Exercise instructions: Copy the lines below, beginning with the one that contains "O 7.54 4.91 15.637" and continuing through the final line, exactly as written and with no other lines.
= = = = = = =
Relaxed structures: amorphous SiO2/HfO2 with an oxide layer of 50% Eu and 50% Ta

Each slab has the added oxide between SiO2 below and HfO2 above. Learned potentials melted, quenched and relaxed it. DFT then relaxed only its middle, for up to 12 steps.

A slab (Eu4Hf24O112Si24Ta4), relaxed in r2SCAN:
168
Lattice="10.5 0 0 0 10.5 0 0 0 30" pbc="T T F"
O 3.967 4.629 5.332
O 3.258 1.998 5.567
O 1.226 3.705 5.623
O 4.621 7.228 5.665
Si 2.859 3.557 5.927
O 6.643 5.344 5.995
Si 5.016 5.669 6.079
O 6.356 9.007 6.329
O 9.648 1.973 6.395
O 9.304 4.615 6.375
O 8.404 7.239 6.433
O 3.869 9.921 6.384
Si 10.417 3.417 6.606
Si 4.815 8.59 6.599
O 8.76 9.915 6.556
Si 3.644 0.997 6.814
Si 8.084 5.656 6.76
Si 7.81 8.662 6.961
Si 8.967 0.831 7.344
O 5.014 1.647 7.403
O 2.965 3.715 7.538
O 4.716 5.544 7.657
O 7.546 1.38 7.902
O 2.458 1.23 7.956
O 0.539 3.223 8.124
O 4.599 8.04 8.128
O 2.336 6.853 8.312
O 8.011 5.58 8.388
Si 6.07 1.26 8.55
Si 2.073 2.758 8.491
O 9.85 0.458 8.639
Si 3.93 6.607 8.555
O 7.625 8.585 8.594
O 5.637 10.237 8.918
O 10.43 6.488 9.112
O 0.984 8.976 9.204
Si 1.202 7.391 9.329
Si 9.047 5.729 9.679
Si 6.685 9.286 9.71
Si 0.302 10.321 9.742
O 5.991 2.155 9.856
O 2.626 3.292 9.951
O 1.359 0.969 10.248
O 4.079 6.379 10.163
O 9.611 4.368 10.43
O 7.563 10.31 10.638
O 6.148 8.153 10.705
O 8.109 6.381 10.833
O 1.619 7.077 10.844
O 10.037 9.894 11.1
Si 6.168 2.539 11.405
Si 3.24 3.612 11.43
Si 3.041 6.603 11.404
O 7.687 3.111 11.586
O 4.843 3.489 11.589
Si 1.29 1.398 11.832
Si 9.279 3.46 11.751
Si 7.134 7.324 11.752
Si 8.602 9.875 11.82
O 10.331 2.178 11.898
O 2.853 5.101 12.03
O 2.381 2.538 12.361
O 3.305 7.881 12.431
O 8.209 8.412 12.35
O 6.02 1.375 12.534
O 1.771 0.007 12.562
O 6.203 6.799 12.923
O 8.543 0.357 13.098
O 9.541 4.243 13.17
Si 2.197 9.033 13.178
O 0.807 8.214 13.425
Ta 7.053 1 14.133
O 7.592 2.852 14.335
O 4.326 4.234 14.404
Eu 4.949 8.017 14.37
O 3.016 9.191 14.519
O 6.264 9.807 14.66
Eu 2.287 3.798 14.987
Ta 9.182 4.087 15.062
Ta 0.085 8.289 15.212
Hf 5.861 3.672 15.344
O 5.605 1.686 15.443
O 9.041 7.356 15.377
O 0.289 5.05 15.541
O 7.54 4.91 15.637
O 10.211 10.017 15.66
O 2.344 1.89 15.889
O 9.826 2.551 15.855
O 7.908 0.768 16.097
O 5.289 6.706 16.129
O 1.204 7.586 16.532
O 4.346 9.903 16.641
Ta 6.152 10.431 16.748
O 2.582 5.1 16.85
= = = = = = =
Written solution:
O 7.54 4.91 15.637
O 10.211 10.017 15.66
O 2.344 1.89 15.889
O 9.826 2.551 15.855
O 7.908 0.768 16.097
O 5.289 6.706 16.129
O 1.204 7.586 16.532
O 4.346 9.903 16.641
Ta 6.152 10.431 16.748
O 2.582 5.1 16.85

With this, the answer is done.